_Activity_.
Reproduce the records word for word, from the first line to the line containing "Ti4S3SeTe4 (P3m1), on".

*** Information shown Section Begins ***

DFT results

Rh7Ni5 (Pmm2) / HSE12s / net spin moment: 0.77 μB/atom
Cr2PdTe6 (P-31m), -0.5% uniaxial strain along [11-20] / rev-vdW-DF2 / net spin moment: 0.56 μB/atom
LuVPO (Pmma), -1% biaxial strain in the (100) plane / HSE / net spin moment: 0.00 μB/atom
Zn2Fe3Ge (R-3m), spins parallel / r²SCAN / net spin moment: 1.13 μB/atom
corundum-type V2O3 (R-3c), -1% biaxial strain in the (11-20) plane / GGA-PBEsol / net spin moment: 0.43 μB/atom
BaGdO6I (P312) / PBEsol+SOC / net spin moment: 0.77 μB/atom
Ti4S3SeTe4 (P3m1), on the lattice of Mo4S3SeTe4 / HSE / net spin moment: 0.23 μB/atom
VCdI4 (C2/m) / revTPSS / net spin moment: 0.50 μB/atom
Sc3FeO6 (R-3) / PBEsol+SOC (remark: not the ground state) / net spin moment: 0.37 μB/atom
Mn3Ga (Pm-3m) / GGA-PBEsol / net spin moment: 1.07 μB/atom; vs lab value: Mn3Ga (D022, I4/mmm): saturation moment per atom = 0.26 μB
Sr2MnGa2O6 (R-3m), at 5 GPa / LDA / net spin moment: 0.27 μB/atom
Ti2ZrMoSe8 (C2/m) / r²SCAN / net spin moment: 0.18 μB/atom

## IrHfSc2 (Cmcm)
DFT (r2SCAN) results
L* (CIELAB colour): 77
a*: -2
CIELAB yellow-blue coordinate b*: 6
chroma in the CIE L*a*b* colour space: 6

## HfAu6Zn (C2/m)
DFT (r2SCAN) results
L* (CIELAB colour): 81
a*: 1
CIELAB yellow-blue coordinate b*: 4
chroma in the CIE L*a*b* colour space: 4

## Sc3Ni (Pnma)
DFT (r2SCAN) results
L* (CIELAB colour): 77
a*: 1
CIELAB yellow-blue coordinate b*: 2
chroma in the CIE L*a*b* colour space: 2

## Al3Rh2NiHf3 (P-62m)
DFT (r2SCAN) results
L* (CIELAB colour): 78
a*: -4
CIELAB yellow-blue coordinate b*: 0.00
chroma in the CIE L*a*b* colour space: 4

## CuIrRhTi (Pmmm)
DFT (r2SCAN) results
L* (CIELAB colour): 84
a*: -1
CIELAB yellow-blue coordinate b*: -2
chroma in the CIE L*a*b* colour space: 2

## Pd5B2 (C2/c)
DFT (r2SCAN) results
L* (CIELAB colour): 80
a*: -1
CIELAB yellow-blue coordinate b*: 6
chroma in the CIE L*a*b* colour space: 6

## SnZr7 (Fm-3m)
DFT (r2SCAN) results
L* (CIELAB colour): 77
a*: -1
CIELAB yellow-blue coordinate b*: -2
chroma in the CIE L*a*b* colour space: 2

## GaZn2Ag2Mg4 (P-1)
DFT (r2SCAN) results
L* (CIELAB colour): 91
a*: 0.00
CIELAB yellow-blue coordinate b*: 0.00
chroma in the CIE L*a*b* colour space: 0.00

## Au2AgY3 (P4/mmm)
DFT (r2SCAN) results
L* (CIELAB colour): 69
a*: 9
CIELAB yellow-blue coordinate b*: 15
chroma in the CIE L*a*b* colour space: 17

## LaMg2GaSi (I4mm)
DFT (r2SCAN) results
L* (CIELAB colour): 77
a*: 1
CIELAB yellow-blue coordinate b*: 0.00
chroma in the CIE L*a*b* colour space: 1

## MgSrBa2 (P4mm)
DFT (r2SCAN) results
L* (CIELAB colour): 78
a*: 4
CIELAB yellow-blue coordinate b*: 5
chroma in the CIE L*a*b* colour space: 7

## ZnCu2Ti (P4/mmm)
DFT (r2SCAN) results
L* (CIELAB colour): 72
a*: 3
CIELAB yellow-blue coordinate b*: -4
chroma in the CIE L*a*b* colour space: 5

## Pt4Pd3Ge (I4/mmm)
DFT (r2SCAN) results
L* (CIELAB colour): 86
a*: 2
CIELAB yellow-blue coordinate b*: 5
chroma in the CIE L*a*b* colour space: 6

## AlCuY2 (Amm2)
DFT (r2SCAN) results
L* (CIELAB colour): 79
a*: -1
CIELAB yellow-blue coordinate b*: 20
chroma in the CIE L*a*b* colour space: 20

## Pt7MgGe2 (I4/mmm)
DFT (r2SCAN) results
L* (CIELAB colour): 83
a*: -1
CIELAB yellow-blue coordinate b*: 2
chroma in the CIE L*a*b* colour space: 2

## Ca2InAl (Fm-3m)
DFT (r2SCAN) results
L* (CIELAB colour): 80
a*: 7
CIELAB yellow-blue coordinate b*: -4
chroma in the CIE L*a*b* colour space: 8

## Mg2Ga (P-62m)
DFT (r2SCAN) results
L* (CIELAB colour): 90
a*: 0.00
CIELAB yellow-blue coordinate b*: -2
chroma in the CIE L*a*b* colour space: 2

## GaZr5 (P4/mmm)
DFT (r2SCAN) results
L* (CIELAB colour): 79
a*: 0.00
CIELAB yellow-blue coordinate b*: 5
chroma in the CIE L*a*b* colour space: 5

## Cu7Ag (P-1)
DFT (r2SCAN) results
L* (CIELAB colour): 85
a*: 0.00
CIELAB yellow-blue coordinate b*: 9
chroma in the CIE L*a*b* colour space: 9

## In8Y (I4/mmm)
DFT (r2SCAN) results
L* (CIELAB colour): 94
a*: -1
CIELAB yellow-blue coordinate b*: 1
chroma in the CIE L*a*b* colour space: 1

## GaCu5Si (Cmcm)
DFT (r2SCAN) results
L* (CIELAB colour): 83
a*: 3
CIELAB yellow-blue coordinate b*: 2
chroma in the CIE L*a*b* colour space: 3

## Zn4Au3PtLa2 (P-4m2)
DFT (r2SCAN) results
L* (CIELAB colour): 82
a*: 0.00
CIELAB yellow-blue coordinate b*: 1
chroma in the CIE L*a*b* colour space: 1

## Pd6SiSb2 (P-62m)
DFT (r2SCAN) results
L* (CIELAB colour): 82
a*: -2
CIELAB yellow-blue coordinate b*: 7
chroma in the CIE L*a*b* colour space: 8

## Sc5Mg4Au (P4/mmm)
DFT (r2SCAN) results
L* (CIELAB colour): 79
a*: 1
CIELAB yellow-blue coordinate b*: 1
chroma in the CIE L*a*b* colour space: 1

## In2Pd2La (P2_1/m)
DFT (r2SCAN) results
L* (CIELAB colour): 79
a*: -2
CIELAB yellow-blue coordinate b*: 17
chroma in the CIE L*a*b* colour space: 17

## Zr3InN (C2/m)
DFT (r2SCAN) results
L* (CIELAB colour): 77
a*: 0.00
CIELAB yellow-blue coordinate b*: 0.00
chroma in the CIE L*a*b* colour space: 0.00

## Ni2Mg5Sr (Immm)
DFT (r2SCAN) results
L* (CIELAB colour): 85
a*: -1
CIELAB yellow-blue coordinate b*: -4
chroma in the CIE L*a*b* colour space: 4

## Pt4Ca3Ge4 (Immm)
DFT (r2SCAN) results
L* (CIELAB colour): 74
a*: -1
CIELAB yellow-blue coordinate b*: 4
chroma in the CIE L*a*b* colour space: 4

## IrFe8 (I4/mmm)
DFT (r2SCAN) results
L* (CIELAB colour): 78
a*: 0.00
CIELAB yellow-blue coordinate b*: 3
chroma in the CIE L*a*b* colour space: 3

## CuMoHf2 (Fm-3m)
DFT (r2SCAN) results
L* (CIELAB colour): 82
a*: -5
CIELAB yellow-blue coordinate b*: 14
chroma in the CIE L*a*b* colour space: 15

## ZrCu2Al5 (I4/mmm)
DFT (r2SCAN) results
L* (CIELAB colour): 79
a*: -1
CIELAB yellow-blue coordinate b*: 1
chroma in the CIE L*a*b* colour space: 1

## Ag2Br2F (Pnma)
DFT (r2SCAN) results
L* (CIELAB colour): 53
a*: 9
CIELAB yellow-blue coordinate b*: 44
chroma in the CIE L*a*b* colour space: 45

*** Information shown Section Ends ***

_Exercise output_.
DFT results

Rh7Ni5 (Pmm2) / HSE12s / net spin moment: 0.77 μB/atom
Cr2PdTe6 (P-31m), -0.5% uniaxial strain along [11-20] / rev-vdW-DF2 / net spin moment: 0.56 μB/atom
LuVPO (Pmma), -1% biaxial strain in the (100) plane / HSE / net spin moment: 0.00 μB/atom
Zn2Fe3Ge (R-3m), spins parallel / r²SCAN / net spin moment: 1.13 μB/atom
corundum-type V2O3 (R-3c), -1% biaxial strain in the (11-20) plane / GGA-PBEsol / net spin moment: 0.43 μB/atom
BaGdO6I (P312) / PBEsol+SOC / net spin moment: 0.77 μB/atom
Ti4S3SeTe4 (P3m1), on the lattice of Mo4S3SeTe4 / HSE / net spin moment: 0.23 μB/atom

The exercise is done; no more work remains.